- [WORK TO COMPLETE]:
Print out the records in full, keeping each word unchanged.

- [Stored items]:

hybrid DFT (HSE06) run on Sr2NiCu (space group R3m), in the unit cell of Sr2AuCu finished: average DOS within approximately ±0.2 eV of the Fermi level = 0.659 states/eV per atom
hybrid DFT (HSE06) run on LaMgNi2Ga2 (space group P-3m1) finished: average DOS within approximately ±0.2 eV of the Fermi level = 0.453 states/eV per atom, GH = 37.80 GPa, isotropic Young's modulus in the Voigt–Reuss–Hill (VRH) scheme = 98.73 GPa, elastic stiffness c11 = 162.8 GPa, elastic stiffness c12 = 60.02 GPa, elastic stiffness c13 = 46.05 GPa
r²SCAN+rVV10 run on BaPd2Si (space group R-3m), on the lattice of BaPd2Ga finished: average DOS within approximately ±0.2 eV of the Fermi level = 0.565 states/eV per atom, mean magnitude of the group velocity on the Fermi surface = 5.857 10⁵ m/s
DFT (PBEsol) run on Mn4SSeTe2 (space group R3m), in the unit cell of Zn4SSeTe2 finished: average DOS within approximately ±0.2 eV of the Fermi level = 0.725 states/eV per atom, spin polarization near the Fermi level = -32.53 %, largest local spin magnetic moment μ_spin = 3.938 μ_B
DFT (PBEsol) run on NbAsS (space group Immm), uniaxial [001] strain of +1.5% finished: average DOS within approximately ±0.2 eV of the Fermi level = 0.737 states/eV per atom, strain energy = 1.828 meV/atom, σ_uniaxial (tensile > 0) = 2.259 GPa
optB88-vdW run on RuCo5 (space group P-62m) finished: average DOS within approximately ±0.2 eV of the Fermi level = 1.521 states/eV per atom, spin polarization near the Fermi level = 12.95 %, largest local spin magnetic moment μ_spin = 1.214 μ_B
DFT (r2SCAN) run on CaNi3ZnAl (space group P2/m), uniaxial [100] strain of -1% finished: average DOS within approximately ±0.2 eV of the Fermi level = 0.535 states/eV per atom, strain energy = 0.662 meV/atom, σ_uniaxial (tensile > 0) = -1.432 GPa
optPBE-vdW run on Hf3Se (space group Cmcm), in the unit cell of Ti3Se finished: average DOS within approximately ±0.2 eV of the Fermi level = 0.436 states/eV per atom
OFR2 run on Hf2Zr2CN3 (space group Pmm2) finished: average DOS within approximately ±0.2 eV of the Fermi level = 0.307 states/eV per atom
HSE03 run on WNb4 (space group C2/m) finished: average DOS within approximately ±0.2 eV of the Fermi level = 1.006 states/eV per atom
SOGGA11 run on CaScZn4 (space group Pmmm) finished: average DOS within approximately ±0.2 eV of the Fermi level = 0.620 states/eV per atom
WC run on rock-salt ZrN (space group Fm-3m) finished: average DOS within approximately ±0.2 eV of the Fermi level = 0.334 states/eV per atom, mean magnitude of the group velocity on the Fermi surface = 10.17 10⁵ m/s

- [SOLUTION TO THE EXERCISE]:
hybrid DFT (HSE06) run on Sr2NiCu (space group R3m), in the unit cell of Sr2AuCu finished: average DOS within approximately ±0.2 eV of the Fermi level = 0.659 states/eV per atom
hybrid DFT (HSE06) run on LaMgNi2Ga2 (space group P-3m1) finished: average DOS within approximately ±0.2 eV of the Fermi level = 0.453 states/eV per atom, GH = 37.80 GPa, isotropic Young's modulus in the Voigt–Reuss–Hill (VRH) scheme = 98.73 GPa, elastic stiffness c11 = 162.8 GPa, elastic stiffness c12 = 60.02 GPa, elastic stiffness c13 = 46.05 GPa
r²SCAN+rVV10 run on BaPd2Si (space group R-3m), on the lattice of BaPd2Ga finished: average DOS within approximately ±0.2 eV of the Fermi level = 0.565 states/eV per atom, mean magnitude of the group velocity on the Fermi surface = 5.857 10⁵ m/s
DFT (PBEsol) run on Mn4SSeTe2 (space group R3m), in the unit cell of Zn4SSeTe2 finished: average DOS within approximately ±0.2 eV of the Fermi level = 0.725 states/eV per atom, spin polarization near the Fermi level = -32.53 %, largest local spin magnetic moment μ_spin = 3.938 μ_B
DFT (PBEsol) run on NbAsS (space group Immm), uniaxial [001] strain of +1.5% finished: average DOS within approximately ±0.2 eV of the Fermi level = 0.737 states/eV per atom, strain energy = 1.828 meV/atom, σ_uniaxial (tensile > 0) = 2.259 GPa
optB88-vdW run on RuCo5 (space group P-62m) finished: average DOS within approximately ±0.2 eV of the Fermi level = 1.521 states/eV per atom, spin polarization near the Fermi level = 12.95 %, largest local spin magnetic moment μ_spin = 1.214 μ_B
DFT (r2SCAN) run on CaNi3ZnAl (space group P2/m), uniaxial [100] strain of -1% finished: average DOS within approximately ±0.2 eV of the Fermi level = 0.535 states/eV per atom, strain energy = 0.662 meV/atom, σ_uniaxial (tensile > 0) = -1.432 GPa
optPBE-vdW run on Hf3Se (space group Cmcm), in the unit cell of Ti3Se finished: average DOS within approximately ±0.2 eV of the Fermi level = 0.436 states/eV per atom
OFR2 run on Hf2Zr2CN3 (space group Pmm2) finished: average DOS within approximately ±0.2 eV of the Fermi level = 0.307 states/eV per atom
HSE03 run on WNb4 (space group C2/m) finished: average DOS within approximately ±0.2 eV of the Fermi level = 1.006 states/eV per atom
SOGGA11 run on CaScZn4 (space group Pmmm) finished: average DOS within approximately ±0.2 eV of the Fermi level = 0.620 states/eV per atom
WC run on rock-salt ZrN (space group Fm-3m) finished: average DOS within approximately ±0.2 eV of the Fermi level = 0.334 states/eV per atom, mean magnitude of the group velocity on the Fermi surface = 10.17 10⁵ m/s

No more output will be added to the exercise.